▶ [PROBLEM TO SOLVE]:
A single number is the answer: the count of lines in the listing below that contain "held".

/---

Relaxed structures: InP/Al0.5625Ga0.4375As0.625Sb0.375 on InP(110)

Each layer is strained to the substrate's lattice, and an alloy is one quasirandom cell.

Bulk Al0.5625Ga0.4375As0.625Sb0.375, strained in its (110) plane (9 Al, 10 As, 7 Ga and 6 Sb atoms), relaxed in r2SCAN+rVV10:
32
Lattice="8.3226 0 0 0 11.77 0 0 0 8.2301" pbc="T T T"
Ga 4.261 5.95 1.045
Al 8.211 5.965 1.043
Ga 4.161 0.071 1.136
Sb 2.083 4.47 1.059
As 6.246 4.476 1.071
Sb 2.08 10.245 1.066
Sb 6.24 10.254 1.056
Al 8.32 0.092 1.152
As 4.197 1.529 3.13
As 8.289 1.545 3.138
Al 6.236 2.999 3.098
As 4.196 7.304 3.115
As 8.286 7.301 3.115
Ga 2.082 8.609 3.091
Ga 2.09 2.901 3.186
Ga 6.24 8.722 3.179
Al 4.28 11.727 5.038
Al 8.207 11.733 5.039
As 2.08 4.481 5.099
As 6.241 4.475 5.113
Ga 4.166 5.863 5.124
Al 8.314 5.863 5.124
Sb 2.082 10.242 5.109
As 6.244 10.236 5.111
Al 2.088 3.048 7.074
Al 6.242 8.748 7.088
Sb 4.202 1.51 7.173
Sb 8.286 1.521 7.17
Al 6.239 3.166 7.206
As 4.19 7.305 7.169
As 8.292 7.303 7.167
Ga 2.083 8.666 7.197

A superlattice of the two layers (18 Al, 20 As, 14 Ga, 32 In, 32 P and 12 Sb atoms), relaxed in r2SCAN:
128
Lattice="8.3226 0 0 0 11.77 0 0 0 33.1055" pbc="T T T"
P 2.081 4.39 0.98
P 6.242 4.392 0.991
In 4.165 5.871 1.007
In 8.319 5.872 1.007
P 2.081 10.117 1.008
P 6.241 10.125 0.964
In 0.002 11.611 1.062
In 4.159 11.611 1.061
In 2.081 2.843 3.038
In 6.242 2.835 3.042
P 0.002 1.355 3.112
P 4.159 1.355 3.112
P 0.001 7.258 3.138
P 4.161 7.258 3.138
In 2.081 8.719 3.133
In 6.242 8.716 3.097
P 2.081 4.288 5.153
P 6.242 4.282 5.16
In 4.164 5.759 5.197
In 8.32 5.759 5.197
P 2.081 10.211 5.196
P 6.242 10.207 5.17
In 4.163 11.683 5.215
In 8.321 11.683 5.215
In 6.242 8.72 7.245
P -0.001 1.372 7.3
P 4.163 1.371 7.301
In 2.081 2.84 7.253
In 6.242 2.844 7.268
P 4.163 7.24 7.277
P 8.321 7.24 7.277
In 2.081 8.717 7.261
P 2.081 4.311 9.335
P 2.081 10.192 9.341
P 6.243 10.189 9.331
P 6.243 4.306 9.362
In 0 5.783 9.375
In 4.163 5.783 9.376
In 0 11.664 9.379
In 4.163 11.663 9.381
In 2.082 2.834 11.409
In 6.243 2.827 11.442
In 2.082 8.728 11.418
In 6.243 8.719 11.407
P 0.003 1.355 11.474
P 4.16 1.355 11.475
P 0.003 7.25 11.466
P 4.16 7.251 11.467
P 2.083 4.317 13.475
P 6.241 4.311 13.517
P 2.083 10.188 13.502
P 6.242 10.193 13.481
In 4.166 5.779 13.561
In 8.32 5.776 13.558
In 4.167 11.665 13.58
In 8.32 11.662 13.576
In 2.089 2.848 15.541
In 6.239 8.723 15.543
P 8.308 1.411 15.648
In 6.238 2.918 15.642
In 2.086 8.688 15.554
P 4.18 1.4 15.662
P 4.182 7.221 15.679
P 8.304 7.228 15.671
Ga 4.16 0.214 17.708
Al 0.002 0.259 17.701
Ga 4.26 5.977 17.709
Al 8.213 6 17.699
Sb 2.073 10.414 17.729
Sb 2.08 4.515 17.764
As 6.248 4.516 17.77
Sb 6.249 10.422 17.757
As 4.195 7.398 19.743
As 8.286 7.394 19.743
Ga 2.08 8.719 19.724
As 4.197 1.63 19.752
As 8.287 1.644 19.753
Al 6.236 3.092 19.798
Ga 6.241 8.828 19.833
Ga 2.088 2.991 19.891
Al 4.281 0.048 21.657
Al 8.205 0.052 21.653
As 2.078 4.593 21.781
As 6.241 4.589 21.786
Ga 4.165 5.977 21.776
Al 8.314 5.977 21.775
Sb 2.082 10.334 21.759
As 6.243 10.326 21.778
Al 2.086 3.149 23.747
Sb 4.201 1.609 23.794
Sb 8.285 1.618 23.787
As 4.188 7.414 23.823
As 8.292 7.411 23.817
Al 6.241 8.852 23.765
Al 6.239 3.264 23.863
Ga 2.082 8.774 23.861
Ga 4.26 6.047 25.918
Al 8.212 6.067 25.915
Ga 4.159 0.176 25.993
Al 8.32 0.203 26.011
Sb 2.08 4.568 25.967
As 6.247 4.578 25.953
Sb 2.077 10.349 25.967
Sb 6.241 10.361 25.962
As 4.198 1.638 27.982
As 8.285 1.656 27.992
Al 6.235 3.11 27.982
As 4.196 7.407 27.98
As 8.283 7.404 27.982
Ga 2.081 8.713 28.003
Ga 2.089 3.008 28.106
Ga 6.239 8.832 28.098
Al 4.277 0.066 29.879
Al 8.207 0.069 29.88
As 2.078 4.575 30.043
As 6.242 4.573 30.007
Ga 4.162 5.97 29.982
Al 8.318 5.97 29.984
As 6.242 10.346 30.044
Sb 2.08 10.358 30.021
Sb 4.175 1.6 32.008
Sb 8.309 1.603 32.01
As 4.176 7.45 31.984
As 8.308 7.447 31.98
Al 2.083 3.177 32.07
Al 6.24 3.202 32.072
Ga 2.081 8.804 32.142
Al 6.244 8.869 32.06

\---
/---

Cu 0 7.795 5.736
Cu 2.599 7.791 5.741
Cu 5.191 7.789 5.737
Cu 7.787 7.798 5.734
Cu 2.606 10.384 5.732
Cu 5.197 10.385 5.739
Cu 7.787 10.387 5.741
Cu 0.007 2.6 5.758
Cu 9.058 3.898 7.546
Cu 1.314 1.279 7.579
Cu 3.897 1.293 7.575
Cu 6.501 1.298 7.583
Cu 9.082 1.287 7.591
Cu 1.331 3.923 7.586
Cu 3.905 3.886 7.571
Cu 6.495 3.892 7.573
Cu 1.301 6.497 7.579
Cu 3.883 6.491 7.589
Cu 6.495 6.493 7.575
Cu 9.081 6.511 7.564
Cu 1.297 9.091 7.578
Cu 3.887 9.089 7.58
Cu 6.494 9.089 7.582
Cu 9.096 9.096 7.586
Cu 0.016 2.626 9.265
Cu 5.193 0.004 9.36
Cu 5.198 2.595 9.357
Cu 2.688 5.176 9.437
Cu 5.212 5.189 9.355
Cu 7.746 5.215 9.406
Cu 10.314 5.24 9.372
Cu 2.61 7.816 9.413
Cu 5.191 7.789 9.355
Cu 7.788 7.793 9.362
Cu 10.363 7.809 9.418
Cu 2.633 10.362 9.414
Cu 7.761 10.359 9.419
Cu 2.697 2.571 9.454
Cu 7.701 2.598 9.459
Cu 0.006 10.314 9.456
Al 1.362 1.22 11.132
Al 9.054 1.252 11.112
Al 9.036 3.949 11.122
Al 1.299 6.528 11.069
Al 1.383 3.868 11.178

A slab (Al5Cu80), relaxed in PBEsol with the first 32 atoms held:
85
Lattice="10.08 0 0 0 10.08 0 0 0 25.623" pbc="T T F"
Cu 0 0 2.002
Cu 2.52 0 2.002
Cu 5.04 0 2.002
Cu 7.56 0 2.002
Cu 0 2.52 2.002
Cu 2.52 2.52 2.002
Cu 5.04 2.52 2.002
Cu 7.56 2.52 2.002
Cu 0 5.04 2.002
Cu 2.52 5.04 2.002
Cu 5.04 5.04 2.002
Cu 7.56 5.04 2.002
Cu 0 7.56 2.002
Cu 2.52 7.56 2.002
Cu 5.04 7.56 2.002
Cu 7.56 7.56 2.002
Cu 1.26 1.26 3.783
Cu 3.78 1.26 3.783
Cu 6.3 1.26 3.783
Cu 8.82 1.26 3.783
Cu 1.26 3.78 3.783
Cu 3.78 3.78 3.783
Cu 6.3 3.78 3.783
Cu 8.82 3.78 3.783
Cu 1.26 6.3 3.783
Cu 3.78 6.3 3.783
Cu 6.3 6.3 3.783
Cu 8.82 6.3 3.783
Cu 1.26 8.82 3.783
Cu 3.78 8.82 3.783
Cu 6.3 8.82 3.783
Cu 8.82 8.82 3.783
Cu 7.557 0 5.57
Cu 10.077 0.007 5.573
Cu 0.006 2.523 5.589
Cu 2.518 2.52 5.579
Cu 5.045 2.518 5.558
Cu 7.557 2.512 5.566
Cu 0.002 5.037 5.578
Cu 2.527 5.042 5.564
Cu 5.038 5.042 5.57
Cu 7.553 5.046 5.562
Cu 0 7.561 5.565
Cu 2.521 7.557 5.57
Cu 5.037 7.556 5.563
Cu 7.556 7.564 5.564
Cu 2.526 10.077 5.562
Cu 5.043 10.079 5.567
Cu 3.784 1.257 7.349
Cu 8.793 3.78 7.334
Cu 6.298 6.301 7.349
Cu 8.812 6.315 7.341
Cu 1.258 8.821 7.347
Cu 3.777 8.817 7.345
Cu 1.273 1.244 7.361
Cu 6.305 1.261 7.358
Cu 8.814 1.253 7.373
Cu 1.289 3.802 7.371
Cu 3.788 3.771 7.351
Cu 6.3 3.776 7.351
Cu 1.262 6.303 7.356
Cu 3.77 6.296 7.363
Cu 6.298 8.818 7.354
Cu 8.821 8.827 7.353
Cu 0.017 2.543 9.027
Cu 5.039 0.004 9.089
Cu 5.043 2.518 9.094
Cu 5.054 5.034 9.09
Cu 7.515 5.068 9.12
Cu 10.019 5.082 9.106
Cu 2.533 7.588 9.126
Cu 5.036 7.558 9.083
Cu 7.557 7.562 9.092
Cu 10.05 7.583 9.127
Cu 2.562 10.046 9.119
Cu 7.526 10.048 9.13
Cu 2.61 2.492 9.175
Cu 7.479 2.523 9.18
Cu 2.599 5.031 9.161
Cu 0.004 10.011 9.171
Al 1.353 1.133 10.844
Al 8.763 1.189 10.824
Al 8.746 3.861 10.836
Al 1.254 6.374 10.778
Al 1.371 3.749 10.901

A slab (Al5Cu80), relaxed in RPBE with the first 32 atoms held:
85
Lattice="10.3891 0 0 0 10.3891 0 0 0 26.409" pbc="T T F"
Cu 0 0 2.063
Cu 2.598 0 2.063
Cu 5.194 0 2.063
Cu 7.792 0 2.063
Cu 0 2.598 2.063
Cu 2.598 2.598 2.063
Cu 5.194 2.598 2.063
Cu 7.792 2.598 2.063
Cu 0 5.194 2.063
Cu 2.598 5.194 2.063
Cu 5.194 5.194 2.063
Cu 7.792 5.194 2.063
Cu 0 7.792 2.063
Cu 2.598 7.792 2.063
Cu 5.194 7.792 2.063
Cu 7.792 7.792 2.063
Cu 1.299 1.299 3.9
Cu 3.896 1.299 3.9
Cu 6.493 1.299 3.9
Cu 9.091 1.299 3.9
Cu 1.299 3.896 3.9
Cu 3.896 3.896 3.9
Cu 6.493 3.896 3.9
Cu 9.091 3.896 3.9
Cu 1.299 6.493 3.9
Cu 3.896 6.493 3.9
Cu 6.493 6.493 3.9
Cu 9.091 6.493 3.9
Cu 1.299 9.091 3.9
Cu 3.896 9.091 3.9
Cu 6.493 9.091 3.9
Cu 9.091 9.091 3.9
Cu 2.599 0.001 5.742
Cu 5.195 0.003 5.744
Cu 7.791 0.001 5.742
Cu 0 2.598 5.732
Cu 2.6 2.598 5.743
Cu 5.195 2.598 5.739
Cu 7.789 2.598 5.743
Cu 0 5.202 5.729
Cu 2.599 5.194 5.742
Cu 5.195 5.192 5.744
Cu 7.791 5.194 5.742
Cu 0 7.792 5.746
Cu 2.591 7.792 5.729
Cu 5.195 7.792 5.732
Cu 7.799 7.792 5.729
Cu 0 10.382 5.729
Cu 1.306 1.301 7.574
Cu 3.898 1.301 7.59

\---

▶ [OUTPUT]:
2